Write the records out once more, exactly as they appear below.

#### RECORDS PROVIDED

Computed values

We ran r2SCAN on an O atom (bonded to 1 Ga and 2 Zn; 2.36 Å from the defect) at interstitial H (charge +1; as a hydroxyl; nearest metals Zn at 2.6 Å, In at 2.6 Å, In at 2.7 Å, Zn at 2.9 Å and Zn at 3.1 Å) in a-InGaZnO4 at a low density of 5.24 g/cm³ (remark: not checked against measurements; a learned potential made the glass; without the cell's charged background, about 0.2 eV higher per unit of positive charge; with the core hole its sign may differ) and found that its initial-state chemical shift of the O 1s binding energy from its mean in the defect-free film is 0.33 eV and its O 1s binding energy shift without final-state effects, relative to the same atom in the absence of the defect is 0.29 eV.

We ran PBEsol ΔSCF on r2SCAN+rVV10 geometries on a Cl atom (bonded to Si of the surface) of reacted MoOCl4 (split into Cl3MoO (on Ni and Si) and Cl (on Si)) on clean (010)-oriented NiSi surface (Pnma convention, b shorter than a and c) (coverage 0.89 per nm²) (remark: its lab check passed, but had no case like this; the thin slab distorts; the surface is metastable, as it has a lower form; other products may be lower) and found that its Cl 2p3/2 binding energy (referenced to the Fermi level, calibrated to one measured line) is 198.44 eV.

We ran r2SCAN ΔSCF on r2SCAN+rVV10 geometries on a surface F atom (bonded to 2 Hf, and to Hf of the adsorbate; 0.7 Å below the adsorbate-free surface's top heavy atom) beside intact adsorbed HfCl4 on fluorinated monoclinic HfO2(-111), with 18.3 F per nm² (coverage 0.76 per nm²) (remark: its lab check passed, but had no case like this; the surface is metastable, as it has a lower form; partly dissociated, with a bond stretched by over 18%; a bond of the surface opens) and found that its fluorine 1s ionisation energy referred to the adsorbate-free surface's vacuum level after calibration against a single measured line is 692.67 eV.

When SiH2/Si(100)-(2×1)-Cl (one Cl bonded to each dimer atom) (coverage 0.85 per nm², intact) is calculated with r2SCAN+rVV10 (remark: at best metastable, as a reacted form is lower in r2SCAN+rVV10), the distortion energy of the surface on adsorption is 0.30 eV, the ΔE_def of the adsorbate is 0.08 eV, the interaction term of the adsorption energy, with adsorbate and surface in their deformed geometries is -1.38 eV, the dispersion component of the adsorption energy from the nonlocal correlation functional is -0.24 eV, the ΔE_ZPE on adsorption is 0.13 eV and the highest harmonic vibrational frequency of the adsorbate is 2150 1/cm.

We ran PBEsol ΔSCF on r2SCAN+rVV10 geometries on a surface Ru atom (bonded to H and 9 Ru, and to C of the adsorbate; level with the adsorbate-free surface's top heavy atom; one of 2 alike) beside reacted SiMe3F (split into C2H6FSi (on Ru) and CH3 (on Ru)) on pristine ruthenium (0001) substrate (coverage 0.99 per nm²) (remark: its lab check passed, but had no case like this; other products may be lower) and found that its Ru 3d5/2 binding energy (referenced to the Fermi level, calibrated to one measured line) is 279.80 eV and its Ru 3d5/2 binding energy shift relative to the substrate peak is -0.19 eV.

We ran HSE06 on a vacancy–Si defect pair (V(C)–Si(C)) in 4H-silicon carbide (4H polytype, charge +1, spin 1/2, on the quasi-cubic site of C and the quasi-cubic site of C, about C1 symmetry, nucleus: Si with 2 C at 1.89 Å and 2 Si at 2.20 to 2.56 Å, 3.2 Å from the atom with the most spin) and found that its Voronoi atomic spin population ρ is 0.108 electrons, its PAW-sphere s spin population of the atom is 0.021 electrons, its site-projected net spin of p character (PAW sphere) is 0.028 electrons and its integrated d spin density inside the atomic PAW sphere is 0.014 electrons.

When polar orthorhombic Hf0.5Zr0.5O2 (space group 29) with cation-site Mg at 3.12% and compensating O vacancies on 1.56% of the O sublattice ((001) film at 0% biaxial strain, one quasi-random Zr16Hf15MgO63 cell, single domain, axis 1 the long one and 3 along the polarization as counted from fluorite) is calculated with r2SCAN+rVV10 (remark: not checked against measurements), the piezoelectric modulus d33,f of a laterally clamped film along the surface normal is -3.43 pm/V.

When substitutional Na on the Al site (Na(Al)) in zinc-blende aluminum arsenide (F-43m, no. 216) is calculated with r2SCAN with HSE06 band edges + a polaron self-interaction correction (remark: such peaks were too low in GaN), the luminescence band maximum for radiative capture of an electron by the defect with charge -1 is 0.50 eV.

We ran ωB97M-V//ωB97X-D3(BJ) on gaseous CF3CF=CHF (name: (Z)-1,2,3,3,3-pentafluoropropene) (remark: not checked against measurements; the ion is twisted about the double bond; the ion is at best metastable) and found that its vertical electron detachment energy of the anion is 1.52 eV.

When SiH2Cl2* dissociation into SiH2Cl* and Cl* on Si-terminated C54 TiSi2(111) with 8.8 Si adatoms per nm² (1.36 nm² cell) is calculated with harmonic transition-state theory on RPBE//rev-vdW-DF2, the log10 of the reverse rate constant in s⁻¹ at 300 °C, per site at unit coverages is 0.3 and the log10 of the reactive sticking coefficient at 300 °C is -14.4.

When the gas-phase EI fragmentation GeCl2(NH3) + e⁻ → [GeCl(NH3)]⁺ + Cl + 2e⁻ is calculated with B2GP-PLYP-D3(BJ)//ωB97X-D3(BJ) (remark: not checked against measurements), the thermochemical threshold at 0 K is 10.38 eV.

When a H–vacancy defect pair (H(i)–V(Si)) in zinc-blende Si0.5Ge0.5 (an ordered alloy, in its lowest form at each charge) is calculated with HSE06 (remark: the spin is unsure; not checked against measurements), the relaxation volume in charge state -1 with the Fermi level at the valence band maximum is -6.5 Å3, the Ω_rel for q = -1 with E_F at the conduction-band minimum is -3.7 Å3, the biaxial strain coefficient of the formation energy ((001) plane, tensile strain positive) in charge state -1, Fermi energy at the valence-band maximum is 44 meV/%, the lowest slope of formation energy vs. tensile strain among defect orientations, uniaxial stress along [110], charge -1, Fermi level at the valence band maximum is -5 meV/% and the upper limit over orientations of the formation energy vs. tensile strain slope, uniaxial stress along [110], charge -1, Fermi energy at the valence band edge is 48 meV/%.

########

**ANSWER FOR THIS EXERCISE**
Computed values

We ran r2SCAN on an O atom (bonded to 1 Ga and 2 Zn; 2.36 Å from the defect) at interstitial H (charge +1; as a hydroxyl; nearest metals Zn at 2.6 Å, In at 2.6 Å, In at 2.7 Å, Zn at 2.9 Å and Zn at 3.1 Å) in a-InGaZnO4 at a low density of 5.24 g/cm³ (remark: not checked against measurements; a learned potential made the glass; without the cell's charged background, about 0.2 eV higher per unit of positive charge; with the core hole its sign may differ) and found that its initial-state chemical shift of the O 1s binding energy from its mean in the defect-free film is 0.33 eV and its O 1s binding energy shift without final-state effects, relative to the same atom in the absence of the defect is 0.29 eV.

We ran PBEsol ΔSCF on r2SCAN+rVV10 geometries on a Cl atom (bonded to Si of the surface) of reacted MoOCl4 (split into Cl3MoO (on Ni and Si) and Cl (on Si)) on clean (010)-oriented NiSi surface (Pnma convention, b shorter than a and c) (coverage 0.89 per nm²) (remark: its lab check passed, but had no case like this; the thin slab distorts; the surface is metastable, as it has a lower form; other products may be lower) and found that its Cl 2p3/2 binding energy (referenced to the Fermi level, calibrated to one measured line) is 198.44 eV.

We ran r2SCAN ΔSCF on r2SCAN+rVV10 geometries on a surface F atom (bonded to 2 Hf, and to Hf of the adsorbate; 0.7 Å below the adsorbate-free surface's top heavy atom) beside intact adsorbed HfCl4 on fluorinated monoclinic HfO2(-111), with 18.3 F per nm² (coverage 0.76 per nm²) (remark: its lab check passed, but had no case like this; the surface is metastable, as it has a lower form; partly dissociated, with a bond stretched by over 18%; a bond of the surface opens) and found that its fluorine 1s ionisation energy referred to the adsorbate-free surface's vacuum level after calibration against a single measured line is 692.67 eV.

When SiH2/Si(100)-(2×1)-Cl (one Cl bonded to each dimer atom) (coverage 0.85 per nm², intact) is calculated with r2SCAN+rVV10 (remark: at best metastable, as a reacted form is lower in r2SCAN+rVV10), the distortion energy of the surface on adsorption is 0.30 eV, the ΔE_def of the adsorbate is 0.08 eV, the interaction term of the adsorption energy, with adsorbate and surface in their deformed geometries is -1.38 eV, the dispersion component of the adsorption energy from the nonlocal correlation functional is -0.24 eV, the ΔE_ZPE on adsorption is 0.13 eV and the highest harmonic vibrational frequency of the adsorbate is 2150 1/cm.

We ran PBEsol ΔSCF on r2SCAN+rVV10 geometries on a surface Ru atom (bonded to H and 9 Ru, and to C of the adsorbate; level with the adsorbate-free surface's top heavy atom; one of 2 alike) beside reacted SiMe3F (split into C2H6FSi (on Ru) and CH3 (on Ru)) on pristine ruthenium (0001) substrate (coverage 0.99 per nm²) (remark: its lab check passed, but had no case like this; other products may be lower) and found that its Ru 3d5/2 binding energy (referenced to the Fermi level, calibrated to one measured line) is 279.80 eV and its Ru 3d5/2 binding energy shift relative to the substrate peak is -0.19 eV.

We ran HSE06 on a vacancy–Si defect pair (V(C)–Si(C)) in 4H-silicon carbide (4H polytype, charge +1, spin 1/2, on the quasi-cubic site of C and the quasi-cubic site of C, about C1 symmetry, nucleus: Si with 2 C at 1.89 Å and 2 Si at 2.20 to 2.56 Å, 3.2 Å from the atom with the most spin) and found that its Voronoi atomic spin population ρ is 0.108 electrons, its PAW-sphere s spin population of the atom is 0.021 electrons, its site-projected net spin of p character (PAW sphere) is 0.028 electrons and its integrated d spin density inside the atomic PAW sphere is 0.014 electrons.

When polar orthorhombic Hf0.5Zr0.5O2 (space group 29) with cation-site Mg at 3.12% and compensating O vacancies on 1.56% of the O sublattice ((001) film at 0% biaxial strain, one quasi-random Zr16Hf15MgO63 cell, single domain, axis 1 the long one and 3 along the polarization as counted from fluorite) is calculated with r2SCAN+rVV10 (remark: not checked against measurements), the piezoelectric modulus d33,f of a laterally clamped film along the surface normal is -3.43 pm/V.

When substitutional Na on the Al site (Na(Al)) in zinc-blende aluminum arsenide (F-43m, no. 216) is calculated with r2SCAN with HSE06 band edges + a polaron self-interaction correction (remark: such peaks were too low in GaN), the luminescence band maximum for radiative capture of an electron by the defect with charge -1 is 0.50 eV.

We ran ωB97M-V//ωB97X-D3(BJ) on gaseous CF3CF=CHF (name: (Z)-1,2,3,3,3-pentafluoropropene) (remark: not checked against measurements; the ion is twisted about the double bond; the ion is at best metastable) and found that its vertical electron detachment energy of the anion is 1.52 eV.

When SiH2Cl2* dissociation into SiH2Cl* and Cl* on Si-terminated C54 TiSi2(111) with 8.8 Si adatoms per nm² (1.36 nm² cell) is calculated with harmonic transition-state theory on RPBE//rev-vdW-DF2, the log10 of the reverse rate constant in s⁻¹ at 300 °C, per site at unit coverages is 0.3 and the log10 of the reactive sticking coefficient at 300 °C is -14.4.

When the gas-phase EI fragmentation GeCl2(NH3) + e⁻ → [GeCl(NH3)]⁺ + Cl + 2e⁻ is calculated with B2GP-PLYP-D3(BJ)//ωB97X-D3(BJ) (remark: not checked against measurements), the thermochemical threshold at 0 K is 10.38 eV.

When a H–vacancy defect pair (H(i)–V(Si)) in zinc-blende Si0.5Ge0.5 (an ordered alloy, in its lowest form at each charge) is calculated with HSE06 (remark: the spin is unsure; not checked against measurements), the relaxation volume in charge state -1 with the Fermi level at the valence band maximum is -6.5 Å3, the Ω_rel for q = -1 with E_F at the conduction-band minimum is -3.7 Å3, the biaxial strain coefficient of the formation energy ((001) plane, tensile strain positive) in charge state -1, Fermi energy at the valence-band maximum is 44 meV/%, the lowest slope of formation energy vs. tensile strain among defect orientations, uniaxial stress along [110], charge -1, Fermi level at the valence band maximum is -5 meV/% and the upper limit over orientations of the formation energy vs. tensile strain slope, uniaxial stress along [110], charge -1, Fermi energy at the valence band edge is 48 meV/%.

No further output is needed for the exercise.